### [TASK INSTRUCTIONS]
Retype each record exactly.
[[ INPUT RECORDS, beginning ]]
Simulation summary

In-Ga-O in the amorphous phase (In:Ga at. ratio 3:1), O vacancy holding one H (charge 0; as H on metal; the missing O was bonded to 2 In and 2 Ga; nearest metals Ga at 2.0 Å, In at 2.3 Å, Ga at 2.4 Å, In at 2.4 Å and Ga at 3.4 Å) by LAK on r2SCAN geometries (remark: not checked against measurements; a learned potential made the glass; it may ionize in a larger cell; this form is never the stable one in HSE06) => standard deviation of the complete electron paramagnetic resonance line shape from hyperfine coupling to indium, gallium and hydrogen nuclei 418.5 mT, standard deviation of the full EPR spectrum due to In, Ga and H hyperfine splittings excluding the largest-contributing nucleus 128.0 mT, participation ratio P of the spin distribution (~180-atom cell, whole cell = 1) 0.036
aqueous [LaF4(OH)]²⁻, trigonal bipyramidal, singlet by B3LYP-D4/C-PCM with no outer waters => r(O–H) for the most positive H 0.968 Å, zero-point vibrational energy (ZPVE) 37.8 kJ mol⁻¹, ligancy of La 5
4H-silicon carbide, O-N pair (OC–NC), 4H polytype, charge +1, on the C site with 4 Si at 1.89 Å, atom: N with 3 Si at 1.81 to 1.82 Å, part of the defect by PBEsol ΔSCF on r2SCAN geometries (remark: such values missed their lab check) => ΔE_B(N 1s) relative to N_C (q = +1) -1.19 eV
Si(100)-(2×1), with one F on each dimer atom, etch step F2(g) → F (on a further Si and a further Si) + F (on a further Si), with the surface's Si-Si parted (the first reaction of F2 near the Sn-Si back bond of (*Si)SnF3; once the site has reacted with 2 F2; Sn in place of the reacting Si atom), 1.18 nm² cell by rev-vdW-DF2//r2SCAN+rVV10 (remark: not checked against measurements) => adsorption energy E_ads before reaction (negative = exothermic) -0.11 eV, energy of the product state with respect to the non-interacting reactants -5.50 eV
a-SiO2 with a low mass density, one CH4 molecule, at the transition state in the bottleneck of one simulation cell, within a ring of 8 Si and 8 O, centered 2.62 Å from the nearest atom of the unperturbed glass, shortest contact H···O 2.31 Å by r2SCAN+rVV10 (remark: the glass is a bond-switching model) => net AIM charge on the molecule 0.01 e, largest bond distance within the molecule 1.092 Å, largest single-atom displacement of the glass network 0.22 Å, glass-network distortion energy ΔE_dist 0.10 eV
a-InGaZnO4 (low density, 5.24 g/cc), In atom (bonded to 5 O; 3.26 Å from the defect) at interstitial H (charge -1; as a hydroxyl; nearest metals Ga at 2.5 Å, In at 2.6 Å, In at 2.9 Å, Ga at 2.9 Å and In at 3.0 Å) by HSE06 on r2SCAN geometries (remark: such values missed their lab check, which had only other elements; a learned potential made the glass; metals trap two of the electrons, and in HSE06 such forms are almost never as stable as charge +1; includes a lasting rearrangement of the glass) => ¹¹⁵In quadrupole coupling C_Q (eQV_zz/h) 149 MHz
bare ruthenium(0001), reaction Hf(NEtMe)4 → C12H31HfN4* + H* (by C-H scission; Hf(NEtMe)4 = tetrakis(ethylmethylamido)hafnium) at a full inhibitor layer of (dimethylamino)trimethylsilane (bound by SiMe3(NMe2) → SiC5H14N* + ½ H2; 1.9 per nm²), supercell area 1.57 nm², p_gas = 10 Pa by transition-state theory on rev-vdW-DF2//r2SCAN+rVV10 (remark: not checked against measurements; an unconfirmed saddle; assumes that the H is carried off; the inhibitors move aside, over an unknown barrier; with estimated vibrations) => log10 of the net turnover frequency in s⁻¹ at 150 °C, neglecting competing reactions -8.3, log10 of the net turnover frequency in s⁻¹ at 250 °C, neglecting competing reactions -8.0, log10 of the net turnover frequency in s⁻¹ at 350 °C, neglecting competing reactions -7.8
interstitial H in amorphous Ga2O3, 180-atom sample no. 2, Fermi level at the conduction band minimum, against ½H2 by HSE06 (relaxed in HSE06) (remark: a learned potential made the glass; not checked against measurements) => ΔE_f of the most stable configuration among the sites, q = +1 -0.01 eV, formation energy of the charge -1 defect at its most stable site, with only hydrides counted in the -1 state -0.27 eV
a-TiO2 (4.1 OH/nm²), HfI4 adsorbed, supercell area of 1.46 nm² by transition-state theory on ωB97M-V//r2SCAN+rVV10 (remark: not checked against measurements; one patch of a glass that a learned potential made) => Arrhenius activation energy of molecular desorption at 250 °C 2.32 eV, log10 k_des (k_des in s⁻¹) for desorption of the intact molecule at 150 °C -9.1, log10 k_des (k_des in s⁻¹) for desorption of the intact molecule at 250 °C -3.8, log10 k_des (k_des in s⁻¹) for desorption of the intact molecule at 350 °C -0.2, log10 k_des (k_des in s⁻¹) for desorption of the intact molecule at 450 °C 2.4
gaseous NbBr2, name: niobium dibromide by ωB97M-V without VV10//ωB97X-D3(BJ) (remark: not checked against measurements) => mean static electronic polarizability volume α′ 13.4 Å^3
orthorhombic yttrium rhodium germanide YRhGe [Pnma], cell setting with b < a < c by DFT (r2SCAN) => length of lattice vector a 6.933 Å, lattice parameter b 4.295 Å, c-axis lattice parameter 7.540 Å
tetragonal (P42/nmc) Hf0.5Zr0.5O2 with Se on 3.12% of the anion sites, fully relaxed, single Hf16Zr16O62Se2 SQS by DFT (PBEsol) (remark: the same calculation in r2SCAN+rVV10 missed its lab check; the tetragonal cell is distorted, and is tetragonal only on average; functionals disagree widely) => mean static dielectric constant at fixed strain 47.9, smallest principal component of the clamped static dielectric tensor 21.8, second-largest principal static permittivity at constant strain 37.1, ε_max^S (static, largest principal value) 84.8
the reaction Hf(NH2)* → Hf(NH)* + H* on Hf/N-terminated HfN(100) by RPBE//rev-vdW-DF2 (remark: this method puts whole depositions too far uphill; the program warned about an electronic state) => reaction energy E_rxn, non-interacting separate adsorbates -0.56 eV
hydroxylated α-Al2O3(0001) surface with 15.3 bridging OH groups per nm², C atom (in C10H14IrO4; bonded to 3 H and C; one of 4 alike) of the adsorbed product of the step O-H* + Ir(acac)3 → O-Ir(acac)2* + Hacac, surface concentration Γ = 0.73 nm⁻² by HSE06 ΔSCF on r2SCAN+rVV10 geometries (remark: its lab check passed, but had no case like this; the product may have lower forms) => carbon 1s ionisation energy referred to the adsorbate-free surface's vacuum level after calibration against a single measured line 289.40 eV
the reaction cyclo[C(CH2CH3)(O)CHCHCHCHCH]* + O* → cyclo[C(CH2CH3)(O)CCHCHCHCH]* + OH* on Mo(321) by rev-vdW-DF2 => C-H bond length in the transition state (breaking bond) 1.56 Å, H-O separation at the saddle point for the nascent bond 1.18 Å, ν_imag of the transition state (magnitude, slab frozen) 1365 cm-1, Q_ads^TS (Bader, net) -2.34 e, zero-point energy correction to the forward activation energy -0.12 eV
GeH4 on the bare MgO(100) surface, molecular adsorption, coverage 0.71 nm⁻² by ωB97M-V//r2SCAN+rVV10 (remark: not checked against measurements) => binding energy to the surface (negative if bound) -0.32 eV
[[ INPUT RECORDS, end ]]
### [COMPLETED EXERCISE]
Simulation summary

In-Ga-O in the amorphous phase (In:Ga at. ratio 3:1), O vacancy holding one H (charge 0; as H on metal; the missing O was bonded to 2 In and 2 Ga; nearest metals Ga at 2.0 Å, In at 2.3 Å, Ga at 2.4 Å, In at 2.4 Å and Ga at 3.4 Å) by LAK on r2SCAN geometries (remark: not checked against measurements; a learned potential made the glass; it may ionize in a larger cell; this form is never the stable one in HSE06) => standard deviation of the complete electron paramagnetic resonance line shape from hyperfine coupling to indium, gallium and hydrogen nuclei 418.5 mT, standard deviation of the full EPR spectrum due to In, Ga and H hyperfine splittings excluding the largest-contributing nucleus 128.0 mT, participation ratio P of the spin distribution (~180-atom cell, whole cell = 1) 0.036
aqueous [LaF4(OH)]²⁻, trigonal bipyramidal, singlet by B3LYP-D4/C-PCM with no outer waters => r(O–H) for the most positive H 0.968 Å, zero-point vibrational energy (ZPVE) 37.8 kJ mol⁻¹, ligancy of La 5
4H-silicon carbide, O-N pair (OC–NC), 4H polytype, charge +1, on the C site with 4 Si at 1.89 Å, atom: N with 3 Si at 1.81 to 1.82 Å, part of the defect by PBEsol ΔSCF on r2SCAN geometries (remark: such values missed their lab check) => ΔE_B(N 1s) relative to N_C (q = +1) -1.19 eV
Si(100)-(2×1), with one F on each dimer atom, etch step F2(g) → F (on a further Si and a further Si) + F (on a further Si), with the surface's Si-Si parted (the first reaction of F2 near the Sn-Si back bond of (*Si)SnF3; once the site has reacted with 2 F2; Sn in place of the reacting Si atom), 1.18 nm² cell by rev-vdW-DF2//r2SCAN+rVV10 (remark: not checked against measurements) => adsorption energy E_ads before reaction (negative = exothermic) -0.11 eV, energy of the product state with respect to the non-interacting reactants -5.50 eV
a-SiO2 with a low mass density, one CH4 molecule, at the transition state in the bottleneck of one simulation cell, within a ring of 8 Si and 8 O, centered 2.62 Å from the nearest atom of the unperturbed glass, shortest contact H···O 2.31 Å by r2SCAN+rVV10 (remark: the glass is a bond-switching model) => net AIM charge on the molecule 0.01 e, largest bond distance within the molecule 1.092 Å, largest single-atom displacement of the glass network 0.22 Å, glass-network distortion energy ΔE_dist 0.10 eV
a-InGaZnO4 (low density, 5.24 g/cc), In atom (bonded to 5 O; 3.26 Å from the defect) at interstitial H (charge -1; as a hydroxyl; nearest metals Ga at 2.5 Å, In at 2.6 Å, In at 2.9 Å, Ga at 2.9 Å and In at 3.0 Å) by HSE06 on r2SCAN geometries (remark: such values missed their lab check, which had only other elements; a learned potential made the glass; metals trap two of the electrons, and in HSE06 such forms are almost never as stable as charge +1; includes a lasting rearrangement of the glass) => ¹¹⁵In quadrupole coupling C_Q (eQV_zz/h) 149 MHz
bare ruthenium(0001), reaction Hf(NEtMe)4 → C12H31HfN4* + H* (by C-H scission; Hf(NEtMe)4 = tetrakis(ethylmethylamido)hafnium) at a full inhibitor layer of (dimethylamino)trimethylsilane (bound by SiMe3(NMe2) → SiC5H14N* + ½ H2; 1.9 per nm²), supercell area 1.57 nm², p_gas = 10 Pa by transition-state theory on rev-vdW-DF2//r2SCAN+rVV10 (remark: not checked against measurements; an unconfirmed saddle; assumes that the H is carried off; the inhibitors move aside, over an unknown barrier; with estimated vibrations) => log10 of the net turnover frequency in s⁻¹ at 150 °C, neglecting competing reactions -8.3, log10 of the net turnover frequency in s⁻¹ at 250 °C, neglecting competing reactions -8.0, log10 of the net turnover frequency in s⁻¹ at 350 °C, neglecting competing reactions -7.8
interstitial H in amorphous Ga2O3, 180-atom sample no. 2, Fermi level at the conduction band minimum, against ½H2 by HSE06 (relaxed in HSE06) (remark: a learned potential made the glass; not checked against measurements) => ΔE_f of the most stable configuration among the sites, q = +1 -0.01 eV, formation energy of the charge -1 defect at its most stable site, with only hydrides counted in the -1 state -0.27 eV
a-TiO2 (4.1 OH/nm²), HfI4 adsorbed, supercell area of 1.46 nm² by transition-state theory on ωB97M-V//r2SCAN+rVV10 (remark: not checked against measurements; one patch of a glass that a learned potential made) => Arrhenius activation energy of molecular desorption at 250 °C 2.32 eV, log10 k_des (k_des in s⁻¹) for desorption of the intact molecule at 150 °C -9.1, log10 k_des (k_des in s⁻¹) for desorption of the intact molecule at 250 °C -3.8, log10 k_des (k_des in s⁻¹) for desorption of the intact molecule at 350 °C -0.2, log10 k_des (k_des in s⁻¹) for desorption of the intact molecule at 450 °C 2.4
gaseous NbBr2, name: niobium dibromide by ωB97M-V without VV10//ωB97X-D3(BJ) (remark: not checked against measurements) => mean static electronic polarizability volume α′ 13.4 Å^3
orthorhombic yttrium rhodium germanide YRhGe [Pnma], cell setting with b < a < c by DFT (r2SCAN) => length of lattice vector a 6.933 Å, lattice parameter b 4.295 Å, c-axis lattice parameter 7.540 Å
tetragonal (P42/nmc) Hf0.5Zr0.5O2 with Se on 3.12% of the anion sites, fully relaxed, single Hf16Zr16O62Se2 SQS by DFT (PBEsol) (remark: the same calculation in r2SCAN+rVV10 missed its lab check; the tetragonal cell is distorted, and is tetragonal only on average; functionals disagree widely) => mean static dielectric constant at fixed strain 47.9, smallest principal component of the clamped static dielectric tensor 21.8, second-largest principal static permittivity at constant strain 37.1, ε_max^S (static, largest principal value) 84.8
the reaction Hf(NH2)* → Hf(NH)* + H* on Hf/N-terminated HfN(100) by RPBE//rev-vdW-DF2 (remark: this method puts whole depositions too far uphill; the program warned about an electronic state) => reaction energy E_rxn, non-interacting separate adsorbates -0.56 eV
hydroxylated α-Al2O3(0001) surface with 15.3 bridging OH groups per nm², C atom (in C10H14IrO4; bonded to 3 H and C; one of 4 alike) of the adsorbed product of the step O-H* + Ir(acac)3 → O-Ir(acac)2* + Hacac, surface concentration Γ = 0.73 nm⁻² by HSE06 ΔSCF on r2SCAN+rVV10 geometries (remark: its lab check passed, but had no case like this; the product may have lower forms) => carbon 1s ionisation energy referred to the adsorbate-free surface's vacuum level after calibration against a single measured line 289.40 eV
the reaction cyclo[C(CH2CH3)(O)CHCHCHCHCH]* + O* → cyclo[C(CH2CH3)(O)CCHCHCHCH]* + OH* on Mo(321) by rev-vdW-DF2 => C-H bond length in the transition state (breaking bond) 1.56 Å, H-O separation at the saddle point for the nascent bond 1.18 Å, ν_imag of the transition state (magnitude, slab frozen) 1365 cm-1, Q_ads^TS (Bader, net) -2.34 e, zero-point energy correction to the forward activation energy -0.12 eV
GeH4 on the bare MgO(100) surface, molecular adsorption, coverage 0.71 nm⁻² by ωB97M-V//r2SCAN+rVV10 (remark: not checked against measurements) => binding energy to the surface (negative if bound) -0.32 eV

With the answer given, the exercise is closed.